**Problem to work on**
Where does the word "compound" occur in the data below? Copy each line that holds it.

**Records for this exercise**

Calculations on Nb6WMn (space group I4/mmm) with r²SCAN yield a shear modulus G of 52.8 GPa, a Young's modulus (Y) of 143 GPa, a Poisson ratio of 0.36, a density ρ of 9.67 g cm⁻³, a B of 168 GPa and a universal anisotropy index A^U of 0.24.
Calculations on BaSrZnGa (space group R3m) with r²SCAN+rVV10 yield a shear modulus G of 10.3 GPa, a Young's modulus (Y) of 26.0 GPa, a Poisson ratio of 0.26, a density ρ of 4.14 g cm⁻³, a B of 17.7 GPa and a universal anisotropy index A^U of 2.2.
Calculations on La4O4SeS2 (space group Amm2) with r²SCAN yield a shear modulus G of 35.2 GPa, a Young's modulus (Y) of 92.6 GPa, a Poisson ratio of 0.32, a density ρ of 5.60 g cm⁻³, a B of 82.9 GPa and a universal anisotropy index A^U of 1.8.
With r²SCAN, we obtain for Sr2CuAg (space group P21/m) a shear modulus G of 15.3 GPa, a Young's modulus (Y) of 39.3 GPa, a Poisson ratio of 0.28, a density ρ of 4.81 g cm⁻³, a B of 29.6 GPa and a universal anisotropy index A^U of 0.37.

a learned potential, at 300 K with vibrations, on a structure that the potential relaxed and DFT didn't predicts that cubic ordered Cs0.5K0.5MgF3 (Fm-3m) has a vibrationally corrected equilibrium volume at 300 K (machine learning interatomic potential) of 13.82 Å³/atom.
a learned potential, at 300 K with vibrations, on a structure that the potential relaxed and DFT didn't gives monoclinic niobium diphosphide (NbP2) (C2/m) a vibrationally corrected equilibrium volume at 300 K (machine learning interatomic potential) of 15.85 Å³/atom.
DFT results

amorphous indium zinc oxide (2:1 In:Zn) with one O replaced by N, EF = EC, relative to ½N2 and ½O2, O site with In neighbors at 2.10, 2.18, 2.26 and 2.26 Å in the pristine host by HSE06 (relaxed in HSE06) (remark: a learned potential made the glass; not checked against measurements, and a related check on crystals missed; one site in one model) -> defect formation energy, q = +1 4.67 eV, defect formation energy, q = 0 4.90 eV, defect formation energy, q = -1 4.45 eV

DFT results

tetragonal BaCu6As2 (barium copper arsenide) in P4/mmm, no. 123
functional: vdW-DF2
mean density of states in a window of roughly ±0.4 eV centred on E_F: 0.282 states/eV per atom

Ta in Im-3m
functional: LDA
mean density of states in a window of roughly ±0.4 eV centred on E_F: 1.304 states/eV per atom

trigonal V3MnGa2C2 (vanadium manganese gallium carbide) in P3m1, no. 156
functional: HSE06
mean density of states in a window of roughly ±0.4 eV centred on E_F: 0.330 states/eV per atom
spin polarization P close to the Fermi level: -26.80 %
largest single-site spin moment (m_max): 3.142 Bohr magnetons

tetragonal Ru-Pt-Ni-Al compound RuPt2NiAl4 in I4/mmm, no. 139, neutral Ni(Ru), cell size N_atoms = 32
functional: PBEsol
mean density of states in a window of roughly ±0.4 eV centred on E_F: 0.382 states/eV per atom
Formula	Space group	Method	Elastic constant C44 [GPa]	Poisson's ratio (Hill average)	Longitudinal speed of sound in a polycrystal [km/s]	Transverse speed of sound in a polycrystal [km/s]	Elastic Debye temperature [K]
LaFe2Si	R-3m	MACE-MPA-0 (machine-learned potential)	16.17	0.310	4.615	2.420	304.1
SrCaAg2P2	P-3m1	PBEsol	35.05	0.249	4.789	2.767	329.8
Ta-Mo-Pt compound TaMo5Pt2	P-4m2, #115	PET-OMat-S (machine-learned potential)	51.95	0.358	4.993	2.350	312.6
Ir-Cu-Zn compound Ir2CuZn5	I4/mmm, #139	PBEsol	88.23	0.332	4.695	2.356	333.4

DFT results

formula & space group & theory & mean Bader basin volume (C) [Å³] & mean Bader basin volume (H) [Å³] & mean Bader basin volume (O) [Å³] & mean Bader basin volume (N) [Å³] \\
\hline
C9H10N4O3 & P-1 & r2SCAN+rVV10 & 7.7 & 5.9 & 15.2 & 16.1 \\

Simulation summary

ZrNiSi2 [Pmn2_1, orthorhombic], +1.5% biaxial strain in the (100) plane by PBEsol → density of states within about 0.2 eV of the Fermi level 0.295 states/eV per atom, energy relative to the unstrained cell 4.558 meV/atom, mean in-plane stress, positive in tension 3.480 GPa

**Solved problem**
tetragonal Ru-Pt-Ni-Al compound RuPt2NiAl4 in I4/mmm, no. 139, neutral Ni(Ru), cell size N_atoms = 32
Ta-Mo-Pt compound TaMo5Pt2	P-4m2, #115	PET-OMat-S (machine-learned potential)	51.95	0.358	4.993	2.350	312.6
Ir-Cu-Zn compound Ir2CuZn5	I4/mmm, #139	PBEsol	88.23	0.332	4.695	2.356	333.4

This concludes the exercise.